• _Prompt_
Restate the entire listing word for word.

......

formula, space group, case, functional, remark, transition level ε(0/−) measured from the VBM [eV]
CsSiAsTe, P-1, Mg on Si's site, ML-HSE06, further charges may be stable, 0.68
Ag2Al2SeS3, C2, Se on Al's site, ML-r²SCAN with HSE06 band edges, further charges may be stable, 1.42
YBiO3, Pnma, C on O's site, ML-r²SCAN with HSE06 band edges, further charges may be stable, 1.89
double perovskite Sr2CaMoO6, -, Li_Ca defect, ML-r²SCAN with HSE06 band edges, further charges may be stable, 1.16
Ag2MgGeS4, I-42m, Al_Ge defect, ML-r²SCAN+rVV10 with HSE06 band edges, further charges may be stable, 0.27
Sc3Ga5O12, Ia-3d, Mn_Sc defect, ML-HSE06, further charges may be stable, 1.93
RaTe3, P4bm, N_Te defect, ML-r²SCAN+rVV10 with HSE06 band edges, further charges may be stable, 0.55
TlAg6Cu6Al11S24, P1, V_S defect, ML-r²SCAN+rVV10 with HSE06 band edges, further charges may be stable, 1.52
barium tetragermanate-type BaSi4O9, P321, Al_Si defect, ML-r²SCAN with HSE06 band edges, further charges may be stable, 1.62
InAlSe3, Cm, As on Se's site, ML-r²SCAN+rVV10 with HSE06 band edges, further charges may be stable, 0.54
KCa2NbTe3Se, P21, interstitial Nb, ML-DD-RSH-CAM, further charges may be stable, 1.32
hexagonal Dy2O3, -, N_O defect, ML-r²SCAN with HSE06 band edges, further charges may be stable; 4f levels left out, 2.04
CaGeN2, P21/c, Li on Ca's site, ML-r²SCAN with HSE06 band edges, further charges may be stable, 0.51
AgZnPS4, Pna21, Cl_S defect, ML-HSE06, further charges may be stable, 1.81
GeC, P63mc, Fe on Ge's site, ML-r²SCAN with HSE06 band edges, further charges may be stable, 1.21
CuMgO2, C2/m, Li_Cu defect, ML-r²SCAN with HSE06 band edges, further charges may be stable, 0.96
Ca3Ge2P4, P21/c, S_P defect, ML-HSE06, further charges may be stable, 1.36
BaSnO3, Pm-3m, Rb_Sn defect, ML-HSE06, further charges may be stable, 0.69
RaHfO3, R-3c, Hf_i defect, ML-DD-RSH-CAM, further charges may be stable, 5.54
Zn2MgTeO6, C2/m, Mg_Te defect, ML-HSE06, further charges may be stable, 1.13
PbAlSiO4F, C2/c, O on F's site, ML-HSE06, further charges may be stable, 1.11
Hf2ZrSe6, P-3m1, Hf_Zr defect, ML-HSE06, further charges may be stable, 1.38
LaV3O9, P21/m, Mo_V defect, ML-HSE06, further charges may be stable, 4.00
RaGeO3, P212121, Ga_Ge defect, ML-r²SCAN with HSE06 band edges, further charges may be stable, 1.69
Ca4Sb2O, I4/mmm, Y_Ca defect, ML-HSE06, further charges may be stable, 1.86
Zn3BeTe4, I-42m, Li on Be's site, ML-r²SCAN+rVV10 with HSE06 band edges, further charges may be stable, 0.06
IrPS, P213, Al on S's site, ML-r²SCAN with HSE06 band edges, further charges may be stable, 0.54
Lu2WO6, P2/c, H_i defect, ML-HSE06, further charges may be stable, 4.46
Hf2RhIrAs2, Pm, Te_As defect, ML-r²SCAN with HSE06 band edges, further charges may be stable, 0.83
Y2LuRh3O9, P1, O vacancy, ML-r²SCAN with HSE06 band edges, further charges may be stable, 1.68
Al5As3S3, Pmm2, Mg_Al defect, ML-r²SCAN with HSE06 band edges, further charges may be stable, 0.70
Sr4RhTaO8, Cmmm, F_O defect, ML-DD-RSH-CAM, further charges may be stable, 3.56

......

• _Solution_
formula, space group, case, functional, remark, transition level ε(0/−) measured from the VBM [eV]
CsSiAsTe, P-1, Mg on Si's site, ML-HSE06, further charges may be stable, 0.68
Ag2Al2SeS3, C2, Se on Al's site, ML-r²SCAN with HSE06 band edges, further charges may be stable, 1.42
YBiO3, Pnma, C on O's site, ML-r²SCAN with HSE06 band edges, further charges may be stable, 1.89
double perovskite Sr2CaMoO6, -, Li_Ca defect, ML-r²SCAN with HSE06 band edges, further charges may be stable, 1.16
Ag2MgGeS4, I-42m, Al_Ge defect, ML-r²SCAN+rVV10 with HSE06 band edges, further charges may be stable, 0.27
Sc3Ga5O12, Ia-3d, Mn_Sc defect, ML-HSE06, further charges may be stable, 1.93
RaTe3, P4bm, N_Te defect, ML-r²SCAN+rVV10 with HSE06 band edges, further charges may be stable, 0.55
TlAg6Cu6Al11S24, P1, V_S defect, ML-r²SCAN+rVV10 with HSE06 band edges, further charges may be stable, 1.52
barium tetragermanate-type BaSi4O9, P321, Al_Si defect, ML-r²SCAN with HSE06 band edges, further charges may be stable, 1.62
InAlSe3, Cm, As on Se's site, ML-r²SCAN+rVV10 with HSE06 band edges, further charges may be stable, 0.54
KCa2NbTe3Se, P21, interstitial Nb, ML-DD-RSH-CAM, further charges may be stable, 1.32
hexagonal Dy2O3, -, N_O defect, ML-r²SCAN with HSE06 band edges, further charges may be stable; 4f levels left out, 2.04
CaGeN2, P21/c, Li on Ca's site, ML-r²SCAN with HSE06 band edges, further charges may be stable, 0.51
AgZnPS4, Pna21, Cl_S defect, ML-HSE06, further charges may be stable, 1.81
GeC, P63mc, Fe on Ge's site, ML-r²SCAN with HSE06 band edges, further charges may be stable, 1.21
CuMgO2, C2/m, Li_Cu defect, ML-r²SCAN with HSE06 band edges, further charges may be stable, 0.96
Ca3Ge2P4, P21/c, S_P defect, ML-HSE06, further charges may be stable, 1.36
BaSnO3, Pm-3m, Rb_Sn defect, ML-HSE06, further charges may be stable, 0.69
RaHfO3, R-3c, Hf_i defect, ML-DD-RSH-CAM, further charges may be stable, 5.54
Zn2MgTeO6, C2/m, Mg_Te defect, ML-HSE06, further charges may be stable, 1.13
PbAlSiO4F, C2/c, O on F's site, ML-HSE06, further charges may be stable, 1.11
Hf2ZrSe6, P-3m1, Hf_Zr defect, ML-HSE06, further charges may be stable, 1.38
LaV3O9, P21/m, Mo_V defect, ML-HSE06, further charges may be stable, 4.00
RaGeO3, P212121, Ga_Ge defect, ML-r²SCAN with HSE06 band edges, further charges may be stable, 1.69
Ca4Sb2O, I4/mmm, Y_Ca defect, ML-HSE06, further charges may be stable, 1.86
Zn3BeTe4, I-42m, Li on Be's site, ML-r²SCAN+rVV10 with HSE06 band edges, further charges may be stable, 0.06
IrPS, P213, Al on S's site, ML-r²SCAN with HSE06 band edges, further charges may be stable, 0.54
Lu2WO6, P2/c, H_i defect, ML-HSE06, further charges may be stable, 4.46
Hf2RhIrAs2, Pm, Te_As defect, ML-r²SCAN with HSE06 band edges, further charges may be stable, 0.83
Y2LuRh3O9, P1, O vacancy, ML-r²SCAN with HSE06 band edges, further charges may be stable, 1.68
Al5As3S3, Pmm2, Mg_Al defect, ML-r²SCAN with HSE06 band edges, further charges may be stable, 0.70
Sr4RhTaO8, Cmmm, F_O defect, ML-DD-RSH-CAM, further charges may be stable, 3.56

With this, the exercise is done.